Work order => Reproduce, exactly, the lines of the material below from the line containing "O 3.985 8.068 39.244" through the line containing "Zr 2.246 1.374 42.327", with both end lines included and nothing else.

Material provided START

Relaxed structures: amorphous Sr0.9Zr0.1O1.1 on 4H-SiC

The learned potential PET-MAD made the insulator by melting and quenching. DFT then relaxed each cell, the stacks only partly.

A periodic stack with two interfaces, and hydrogen caps where the channel is cut (C120H24O60Si120Sr40Zr4), relaxed in r2SCAN:
368
Lattice="9.2284 5.328 0 -9.2284 5.328 0 0 0 52.5038" pbc="T T T"
Si -1.521 2.673 0.048
Si -6.142 5.308 0.008
Si 4.618 7.969 0.009
Si 1.508 2.693 0.066
C 4.63 4.451 0.528
C 3.08 1.781 0.591
C -1.548 4.441 0.637
C 7.718 4.457 0.596
C -3.084 7.085 0.569
C -0.007 7.088 0.589
C 3.059 7.104 0.636
C 6.17 7.092 0.626
C 0.004 1.781 0.692
C -4.628 4.406 0.667
C 1.513 4.457 0.65
C 1.558 9.743 0.657
Si -0.001 1.779 2.535
Si 3.081 1.781 2.492
Si -4.616 4.438 2.518
Si -1.539 4.449 2.506
Si 4.621 4.446 2.459
Si 1.53 4.452 2.514
Si 7.694 4.451 2.484
Si -3.079 7.104 2.472
Si 0 7.103 2.484
Si 3.07 7.111 2.503
Si 6.155 7.101 2.503
Si 1.541 9.764 2.513
C -1.538 0.888 3.142
C 1.538 0.888 3.142
C -6.152 3.552 3.142
C -3.076 3.552 3.142
C 0 3.552 3.142
C 3.076 3.552 3.142
C 6.152 3.552 3.142
C -4.614 6.216 3.142
C -1.538 6.216 3.142
C 1.538 6.216 3.142
C 4.614 6.216 3.142
C 0 8.88 3.142
Si -1.538 0.888 5.036
Si 1.538 0.888 5.036
Si -6.152 3.552 5.036
Si -3.076 3.552 5.036
Si 0 3.552 5.036
Si 3.076 3.552 5.036
Si 6.152 3.552 5.036
Si -4.614 6.216 5.036
Si -1.538 6.216 5.036
Si 1.538 6.216 5.036
Si 4.614 6.216 5.036
Si 0 8.88 5.036
C -3.076 1.776 5.666
C 0 1.776 5.666
C 3.076 1.776 5.666
C -7.69 4.44 5.666
C -4.614 4.44 5.666
C -1.538 4.44 5.666
C 1.538 4.44 5.666
C 4.614 4.44 5.666
C 7.69 4.44 5.666
C -3.076 7.104 5.666
C 0 7.104 5.666
C 3.076 7.104 5.666
Si -3.076 1.776 7.554
Si 0 1.776 7.554
Si 3.076 1.776 7.554
Si -7.69 4.44 7.554
Si -4.614 4.44 7.554
Si -1.538 4.44 7.554
Si 1.538 4.44 7.554
Si 4.614 4.44 7.554
Si 7.69 4.44 7.554
Si -3.076 7.104 7.554
Si 0 7.104 7.554
Si 3.076 7.104 7.554
C 0 0 8.178
C -4.614 2.664 8.178
C -1.538 2.664 8.178
C 1.538 2.664 8.178
C 4.614 2.664 8.178
C -6.152 5.328 8.178
C -3.076 5.328 8.178
C 0 5.328 8.178
C 3.076 5.328 8.178
C 6.152 5.328 8.178
C -1.538 7.992 8.178
C 1.538 7.992 8.178
Si 0 0 10.071
Si -4.614 2.664 10.071
Si -1.538 2.664 10.071
Si 1.538 2.664 10.071
Si 4.614 2.664 10.071
Si -6.152 5.328 10.071
Si -3.076 5.328 10.071
Si 0 5.328 10.071
Si 3.076 5.328 10.071
Si 6.152 5.328 10.071
Si -1.538 7.992 10.071
Si 1.538 7.992 10.071
C -3.076 1.776 10.702
C 0 1.776 10.702
C 3.076 1.776 10.702
C -7.69 4.44 10.702
C -4.614 4.44 10.702
C -1.538 4.44 10.702
C 1.538 4.44 10.702
C 4.614 4.44 10.702
C 7.69 4.44 10.702
C -3.076 7.104 10.702
C 0 7.104 10.702
C 3.076 7.104 10.702
H -3.076 1.776 11.772
H 0 1.776 11.772
H 3.076 1.776 11.772
H -7.69 4.44 11.772
H -4.614 4.44 11.772
H -1.538 4.44 11.772
H 1.538 4.44 11.772
H 4.614 4.44 11.772
H 7.69 4.44 11.772
H -3.076 7.104 11.772
H 0 7.104 11.772
H 3.076 7.104 11.772
H -3.076 1.776 15.632
H 0 1.776 15.632
H 3.076 1.776 15.632
H -7.69 4.44 15.632
H -4.614 4.44 15.632
H -1.538 4.44 15.632
H 1.538 4.44 15.632
H 4.614 4.44 15.632
H 7.69 4.44 15.632
H -3.076 7.104 15.632
H 0 7.104 15.632
H 3.076 7.104 15.632
C -3.076 1.776 16.702
C 0 1.776 16.702
C 3.076 1.776 16.702
C -7.69 4.44 16.702
C -4.614 4.44 16.702
C -1.538 4.44 16.702
C 1.538 4.44 16.702
C 4.614 4.44 16.702
C 7.69 4.44 16.702
C -3.076 7.104 16.702
C 0 7.104 16.702
C 3.076 7.104 16.702
Si 0 0 17.333
Si -4.614 2.664 17.333
Si -1.538 2.664 17.333
Si 1.538 2.664 17.333
Si 4.614 2.664 17.333
Si -6.152 5.328 17.333
Si -3.076 5.328 17.333
Si 0 5.328 17.333
Si 3.076 5.328 17.333
Si 6.152 5.328 17.333
Si -1.538 7.992 17.333
Si 1.538 7.992 17.333
C 0 0 19.227
C -4.614 2.664 19.227
C -1.538 2.664 19.227
C 1.538 2.664 19.227
C 4.614 2.664 19.227
C -6.152 5.328 19.227
C -3.076 5.328 19.227
C 0 5.328 19.227
C 3.076 5.328 19.227
C 6.152 5.328 19.227
C -1.538 7.992 19.227
C 1.538 7.992 19.227
Si -3.076 1.776 19.85
Si 0 1.776 19.85
Si 3.076 1.776 19.85
Si -7.69 4.44 19.85
Si -4.614 4.44 19.85
Si -1.538 4.44 19.85
Si 1.538 4.44 19.85
Si 4.614 4.44 19.85
Si 7.69 4.44 19.85
Si -3.076 7.104 19.85
Si 0 7.104 19.85
Si 3.076 7.104 19.85
C -3.076 1.776 21.738
C 0 1.776 21.738
C 3.076 1.776 21.738
C -7.69 4.44 21.738
C -4.614 4.44 21.738
C -1.538 4.44 21.738
C 1.538 4.44 21.738
C 4.614 4.44 21.738
C 7.69 4.44 21.738
C -3.076 7.104 21.738
C 0 7.104 21.738
C 3.076 7.104 21.738
Si -1.538 0.888 22.369
Si 1.538 0.888 22.369
Si -6.152 3.552 22.369
Si -3.076 3.552 22.369
Si 0 3.552 22.369
Si 3.076 3.552 22.369
Si 6.152 3.552 22.369
Si -4.614 6.216 22.369
Si -1.538 6.216 22.369
Si 1.538 6.216 22.369
Si 4.614 6.216 22.369
Si 0 8.88 22.369
C -1.538 0.888 24.262
C 1.538 0.888 24.262
C -6.152 3.552 24.262
C -3.076 3.552 24.262
C 0 3.552 24.262
C 3.076 3.552 24.262
C 6.152 3.552 24.262
C -4.614 6.216 24.262
C -1.538 6.216 24.262
C 1.538 6.216 24.262
C 4.614 6.216 24.262
C 0 8.88 24.262
Si -3.074 1.783 24.898
Si -0.004 1.789 24.915
Si 3.078 1.779 24.899
Si -4.625 4.442 24.892
Si 1.542 4.447 24.906
Si 4.621 4.444 24.874
Si -1.543 4.453 24.923
Si -3.07 7.108 24.9
Si 0.004 7.108 24.92
Si 3.075 7.105 24.898
Si -1.535 9.762 24.905
Si 1.535 9.766 24.904
C 4.655 4.443 26.721
C -3.071 1.791 26.775
C -0.012 1.818 26.816
C 3.084 1.784 26.777
C -4.667 4.432 26.756
C -1.563 4.485 26.827
C 1.561 4.458 26.784
C -3.063 7.109 26.774
C 0.02 7.105 26.823
C 3.08 7.091 26.77
C -1.522 9.748 26.791
C 1.516 9.762 26.788
Si -0.01 0.034 27.411
Si 1.567 2.704 27.425
Si 4.638 2.691 27.37
Si -6.197 5.341 27.426
Si 3.152 5.314 27.409
Si 6.176 5.34 27.382
Si -3.185 5.355 27.429
Si 4.601 7.993 27.401
Si -1.578 2.726 27.453
Si 0.028 5.335 27.457
Si -1.526 7.969 27.472
Si 1.575 7.988 27.451
O -0.036 0.106 29.039
O 4.709 2.746 28.981
O 1.633 2.751 29.047
O 3.368 5.24 29.007
O 6.268 5.346 29
O -6.361 5.354 29.049
O -3.484 5.388 29.021
O 4.581 7.962 29.013
O -1.68 2.857 29.102
O 0.092 5.324 29.095
O -1.491 7.912 29.143
O 1.665 7.959 29.11
Sr 0.016 1.983 30.382
Sr 6.137 3.666 30.426
Sr -1.82 5.147 30.364
Sr 1.933 5.958 30.39
Sr -5.941 7.14 30.41
Sr 0.17 9.071 30.439
Sr 5.976 7.011 30.521
Sr -5.622 3.885 30.622
O 7.271 5.296 32.145
O -2.298 3.561 32.245
O 1.571 2.475 32.308
O -4.568 5.535 32.343
O 3.543 6.963 32.259
O 1.624 9.228 32.535
Sr -0.55 2.516 33.664
Zr -3.437 4.471 33.674
Sr 2.473 4.226 33.773
Sr -6.617 6.05 33.751
Sr 5.535 6.109 33.856
Zr 2.594 7.895 33.856
Sr -0.636 9.582 33.908
O -5.402 3.989 34.609
O -2.514 5.862 34.708
O -2.856 2.766 34.929
O 3.321 6.236 34.925
O 0.808 7.815 34.865
O 0.591 3.936 35.079
O 3.393 2.616 35.183
O 0.468 0.694 35.269
O 6.698 4.689 35.465
Sr -0.286 5.911 35.949
Sr -3.605 7.803 35.882
Sr -1.603 1.34 36.623
Sr 1.606 2.582 36.77
Sr 0.888 9.284 36.878
Sr -4.38 3.703 36.964
Sr 3.436 5.646 37.209
O -4.117 5.998 37.736
O 2.764 8.01 37.834
O -0.721 7.399 37.926
O 4.767 3.63 38.102
O 1.344 4.853 38.091
O -2.448 3.045 38.381
O 8.754 5.506 38.406
Sr -2.055 9.066 38.924
Zr -4.85 7.267 39.031
Sr -1.951 5.391 39.191
O 2.41 1.782 39.334
Sr 1.153 6.944 39.341
Sr -2.151 1.509 40.175
Sr 1.151 3.73 40.261
O -3.362 7.131 40.317
Sr -8.415 5.502 40.432
O -0.2 5.743 40.937
O -1.317 9.834 41.082
O -0.211 2.122 41.268
Sr -2.042 7.865 42.24
Sr 0.381 5.479 43.377
Sr -0.858 1.596 43.557
O -1.193 7.035 44.231
O -0.312 3.589 44.717
O 0.257 0.267 45.065
O 1.49 6.475 45.324
Sr 0.139 8.559 45.586
Sr 3.614 6.268 45.855
Sr -0.711 5.526 46.28
Sr 0.587 2.189 46.46
O -0.419 7.612 47.784
O 4.001 6.811 48.047
O 1.647 3.649 48.29
O -1.346 4.329 48.283
O -0.531 1.599 48.468
Sr -2.953 2.289 49.236
Sr 1.356 6.244 49.172
Sr -2.075 6.376 49.44
Sr -0.862 9.79 49.38
Zr -0.054 3.298 49.515
Sr 4.445 4.75 49.501
Sr 3.197 8.796 49.511
Sr 2.789 1.718 49.589
O 4.591 2.67 50.733
O 6.316 5.424 50.727
O -0.11 5.221 50.778
O 1.505 7.993 50.811
O -1.42 2.691 50.933
O 1.398 2.794 50.949
O -3.217 5.078 50.858
O -6.082 5.253 50.9
O 2.861 5.4 50.874
O -8.905 5.484 50.92
O 4.641 7.848 50.905
O -1.519 8.077 50.854
Si -3.12 5.274 52.443
Si -0.032 5.319 52.438
Si 6.211 5.362 52.381
Si -4.601 7.994 52.386
Si 1.523 8.001 52.443
Si 0.076 0.044 52.488
Si 3.029 5.357 52.479
Si -1.533 8.018 52.459

A periodic stack with two interfaces, and hydrogen caps where the channel is cut (C120H24O60Si120Sr40Zr4), relaxed in r2SCAN:
368
Lattice="9.2284 5.328 0 -9.2284 5.328 0 0 0 50.976" pbc="T T T"
Si 1.514 2.663 0.405
Si 4.627 2.68 0.451
C 3.086 7.058 0.538
C 1.553 9.748 0.543
C -0.005 1.737 0.603
C -1.563 4.412 0.579
C 7.687 4.441 0.625
C -4.638 4.455 0.598
C -0.001 7.079 0.592
C 6.151 7.099 0.58
C 3.073 1.781 0.682
C 1.502 4.438 0.668
C 4.624 4.454 0.662
C -3.068 7.107 0.66
Si -3.076 1.782 2.467
Si -0.013 1.766 2.536
Si -4.622 4.429 2.475
Si -1.55 4.43 2.47
Si 0.002 7.103 2.472
Si 3.079 7.099 2.451
Si 1.543 9.75 2.453
Si -1.531 9.768 2.492
Si 1.525 4.453 2.558
Si 4.625 4.457 2.562
Si -6.153 7.092 2.606
Si -3.064 7.102 2.559
C -1.538 0.888 3.142
C 1.538 0.888 3.142
C -6.152 3.552 3.142
C -3.076 3.552 3.142
C 0 3.552 3.142
C 3.076 3.552 3.142
C 6.152 3.552 3.142
C -4.614 6.216 3.142
C -1.538 6.216 3.142
C 1.538 6.216 3.142
C 4.614 6.216 3.142
C 0 8.88 3.142
Si -1.538 0.888 5.036
Si 1.538 0.888 5.036
Si -6.152 3.552 5.036
Si -3.076 3.552 5.036
Si 0 3.552 5.036
Si 3.076 3.552 5.036
Si 6.152 3.552 5.036
Si -4.614 6.216 5.036
Si -1.538 6.216 5.036
Si 1.538 6.216 5.036
Si 4.614 6.216 5.036
Si 0 8.88 5.036
C -3.076 1.776 5.666
C 0 1.776 5.666
C 3.076 1.776 5.666
C -7.69 4.44 5.666
C -4.614 4.44 5.666
C -1.538 4.44 5.666
C 1.538 4.44 5.666
C 4.614 4.44 5.666
C 7.69 4.44 5.666
C -3.076 7.104 5.666
C 0 7.104 5.666
C 3.076 7.104 5.666
Si -3.076 1.776 7.554
Si 0 1.776 7.554
Si 3.076 1.776 7.554
Si -7.69 4.44 7.554
Si -4.614 4.44 7.554
Si -1.538 4.44 7.554
Si 1.538 4.44 7.554
Si 4.614 4.44 7.554
Si 7.69 4.44 7.554
Si -3.076 7.104 7.554
Si 0 7.104 7.554
Si 3.076 7.104 7.554
C 0 0 8.178
C -4.614 2.664 8.178
C -1.538 2.664 8.178
C 1.538 2.664 8.178
C 4.614 2.664 8.178
C -6.152 5.328 8.178
C -3.076 5.328 8.178
C 0 5.328 8.178
C 3.076 5.328 8.178
C 6.152 5.328 8.178
C -1.538 7.992 8.178
C 1.538 7.992 8.178
Si 0 0 10.071
Si -4.614 2.664 10.071
Si -1.538 2.664 10.071
Si 1.538 2.664 10.071
Si 4.614 2.664 10.071
Si -6.152 5.328 10.071
Si -3.076 5.328 10.071
Si 0 5.328 10.071
Si 3.076 5.328 10.071
Si 6.152 5.328 10.071
Si -1.538 7.992 10.071
Si 1.538 7.992 10.071
C -3.076 1.776 10.702
C 0 1.776 10.702
C 3.076 1.776 10.702
C -7.69 4.44 10.702
C -4.614 4.44 10.702
C -1.538 4.44 10.702
C 1.538 4.44 10.702
C 4.614 4.44 10.702
C 7.69 4.44 10.702
C -3.076 7.104 10.702
C 0 7.104 10.702
C 3.076 7.104 10.702
H -3.076 1.776 11.772
H 0 1.776 11.772
H 3.076 1.776 11.772
H -7.69 4.44 11.772
H -4.614 4.44 11.772
H -1.538 4.44 11.772
H 1.538 4.44 11.772
H 4.614 4.44 11.772
H 7.69 4.44 11.772
H -3.076 7.104 11.772
H 0 7.104 11.772
H 3.076 7.104 11.772
H -3.076 1.776 15.632
H 0 1.776 15.632
H 3.076 1.776 15.632
H -7.69 4.44 15.632
H -4.614 4.44 15.632
H -1.538 4.44 15.632
H 1.538 4.44 15.632
H 4.614 4.44 15.632
H 7.69 4.44 15.632
H -3.076 7.104 15.632
H 0 7.104 15.632
H 3.076 7.104 15.632
C -3.076 1.776 16.702
C 0 1.776 16.702
C 3.076 1.776 16.702
C -7.69 4.44 16.702
C -4.614 4.44 16.702
C -1.538 4.44 16.702
C 1.538 4.44 16.702
C 4.614 4.44 16.702
C 7.69 4.44 16.702
C -3.076 7.104 16.702
C 0 7.104 16.702
C 3.076 7.104 16.702
Si 0 0 17.333
Si -4.614 2.664 17.333
Si -1.538 2.664 17.333
Si 1.538 2.664 17.333
Si 4.614 2.664 17.333
Si -6.152 5.328 17.333
Si -3.076 5.328 17.333
Si 0 5.328 17.333
Si 3.076 5.328 17.333
Si 6.152 5.328 17.333
Si -1.538 7.992 17.333
Si 1.538 7.992 17.333
C 0 0 19.227
C -4.614 2.664 19.227
C -1.538 2.664 19.227
C 1.538 2.664 19.227
C 4.614 2.664 19.227
C -6.152 5.328 19.227
C -3.076 5.328 19.227
C 0 5.328 19.227
C 3.076 5.328 19.227
C 6.152 5.328 19.227
C -1.538 7.992 19.227
C 1.538 7.992 19.227
Si -3.076 1.776 19.85
Si 0 1.776 19.85
Si 3.076 1.776 19.85
Si -7.69 4.44 19.85
Si -4.614 4.44 19.85
Si -1.538 4.44 19.85
Si 1.538 4.44 19.85
Si 4.614 4.44 19.85
Si 7.69 4.44 19.85
Si -3.076 7.104 19.85
Si 0 7.104 19.85
Si 3.076 7.104 19.85
C -3.076 1.776 21.738
C 0 1.776 21.738
C 3.076 1.776 21.738
C -7.69 4.44 21.738
C -4.614 4.44 21.738
C -1.538 4.44 21.738
C 1.538 4.44 21.738
C 4.614 4.44 21.738
C 7.69 4.44 21.738
C -3.076 7.104 21.738
C 0 7.104 21.738
C 3.076 7.104 21.738
Si -1.538 0.888 22.369
Si 1.538 0.888 22.369
Si -6.152 3.552 22.369
Si -3.076 3.552 22.369
Si 0 3.552 22.369
Si 3.076 3.552 22.369
Si 6.152 3.552 22.369
Si -4.614 6.216 22.369
Si -1.538 6.216 22.369
Si 1.538 6.216 22.369
Si 4.614 6.216 22.369
Si 0 8.88 22.369
C -1.538 0.888 24.262
C 1.538 0.888 24.262
C -6.152 3.552 24.262
C -3.076 3.552 24.262
C 0 3.552 24.262
C 3.076 3.552 24.262
C 6.152 3.552 24.262
C -4.614 6.216 24.262
C -1.538 6.216 24.262
C 1.538 6.216 24.262
C 4.614 6.216 24.262
C 0 8.88 24.262
Si -1.542 4.447 24.85
Si -3.092 7.102 24.848
Si 0.011 1.767 24.865
Si 3.078 1.784 24.945
Si -7.676 4.442 24.942
Si -4.621 4.446 24.944
Si 1.548 4.44 24.928
Si 4.607 4.446 24.918
Si 7.688 4.441 24.853
Si 0.018 7.092 24.872
Si 3.08 7.112 24.946
Si 6.133 7.102 24.856
C -1.55 4.454 26.74
C -3.086 7.112 26.73
C -0.012 1.75 26.789
C 3.082 1.802 26.847
C 1.543 4.445 26.803
C -7.672 4.456 26.842
C -4.605 4.475 26.835
C 4.62 4.473 26.787
C 0.021 7.072 26.799
C 3.091 7.12 26.841
C 6.132 7.107 26.757
C -1.539 9.763 26.763
Si -1.557 2.675 26.968
Si -1.527 7.966 26.974
Si 4.638 2.717 27.449
Si 6.149 5.343 27.436
Si -4.604 2.713 27.506
Si 1.52 2.684 27.473
Si -0.009 5.264 27.475
Si 3.083 5.334 27.511
Si -3.06 5.366 27.474
Si 1.557 8.003 27.492
Si -0.001 10.608 27.471
Si -6.126 5.367 27.566
O -0.153 5.129 29.049
O 6.321 5.431 29.028
O -2.873 5.573 29.031
O -4.378 8.107 29.036
O 1.296 2.603 29.059
O -4.41 2.725 29.1
O 3.097 5.294 29.127
O 1.435 7.958 29.091
O -0.164 10.559 29.073
O -6.093 5.412 29.194
Sr -0.845 2.004 30.132
Sr -2.299 8.611 30.14
Sr 1.242 6.061 30.537
Sr 3.092 2.594 30.567
Sr -4.125 4.596 30.714
Sr 4.809 6.23 30.682
Sr 1.423 9.783 30.662
O 0.617 1.229 31.899
O 6.182 4.592 31.887
O -2.684 2.768 31.965
O 0.007 8.075 32.091
O 2.4 4.591 32.197
O -4.294 6.888 32.375
O -5.446 3.5 32.635
Sr 0.638 3.232 33.225
Sr 8.087 5.197 33.156
Sr -1.881 7.057 33.394
Sr 4.488 3.899 33.468
Sr 1.989 7.594 33.627
Zr -3.615 2.699 33.787
Sr -5.743 5.7 33.89
O 4.494 6.457 34.4
O -1.849 1.924 34.713
O 2.334 2.589 34.723
O -2.219 8.973 34.83
O -0.168 5.955 34.943
O -3.905 4.227 35.129
O 1.628 9.561 35.122
Sr 1.924 4.859 35.889
Sr 6.316 5.574 36.15
Sr -0.188 8.274 36.23
Sr 0.796 1.264 36.265
Sr -1.618 4.704 36.608
Sr -5.871 3.881 36.776
O 1.984 7.091 37.242
O 0.621 3.54 37.3
O 8.354 4.916 37.464
O 4.237 4.99 37.722
O -6.669 5.884 38.003
O -2.604 6.245 38.247
Zr 3.162 6.379 38.658
Sr -2.827 8.656 38.71
Sr 2.42 2.918 38.898
O 3.985 8.068 39.244
Sr -8.566 5.074 39.441
Sr -4.665 5.639 39.527
O 4.587 2.683 40.208
O 2.336 5.566 40.304
O -1.338 9.445 40.57
O 0.934 1.933 40.748
O -6.447 5.053 41.25
Sr 0.26 4.472 41.468
Sr 2.923 7.991 41.628
Sr -1.227 0.739 42.03
Sr -2.4 7.828 41.951
Sr 3.87 4.306 42.081
Zr 2.246 1.374 42.327
O -0.827 6.165 42.821
O 1.701 3.488 43.034
O -5.166 7.271 43.124
O 3.641 6.492 43.269
O 0.804 0.515 43.434
O 6.49 4.419 43.481
O -1.823 2.638 43.568
Sr 5.717 6.533 44.517
Sr -1.963 5.061 44.553
Sr 1.775 5.796 44.811
Sr 0.221 2.455 44.859
Sr -0.396 9.453 44.971
Sr 5.04 3.004 45.124
O 1.114 7.936 46.029
O -0.124 4.578 46.146
O 3.28 4.412 46.315
O -3.031 6.421 46.296
O 0.026 0.685 46.595
O 7.048 4.151 46.753
O 6.288 7.008 46.825
Sr -0.356 6.862 47.642
Sr -2.677 3.917 47.828
Sr -7.507 4.443 47.809
Zr 7.599 5.762 47.782
Sr 1.391 3.722 47.902
Sr 4.137 6.228 47.884
Sr -3.632 7.672 48.243
O 1.521 7.87 49.23
O -1.41 2.462 49.256
O -4.549 2.804 49.256
O 0.04 5.136 49.302
O 6.062 5.248 49.302
O 9.126 5.279 49.285
O -6.169 5.762 49.309
O 3.032 4.805 49.396
O -3.126 5.577 49.367
O -1.611 7.996 49.354
Si 1.54 7.936 50.837
Si -1.541 2.629 50.863
Si -4.608 2.689 50.857
Si 3.053 5.243 50.947
Si -3.104 5.333 50.943
Si -0.045 5.303 50.897
Si 6.166 5.326 50.923
Si -6.147 5.355 50.867
Si -1.514 8.004 50.941
Si -0.006 10.598 50.898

Material provided END

Written response =>
O 3.985 8.068 39.244
Sr -8.566 5.074 39.441
Sr -4.665 5.639 39.527
O 4.587 2.683 40.208
O 2.336 5.566 40.304
O -1.338 9.445 40.57
O 0.934 1.933 40.748
O -6.447 5.053 41.25
Sr 0.26 4.472 41.468
Sr 2.923 7.991 41.628
Sr -1.227 0.739 42.03
Sr -2.4 7.828 41.951
Sr 3.87 4.306 42.081
Zr 2.246 1.374 42.327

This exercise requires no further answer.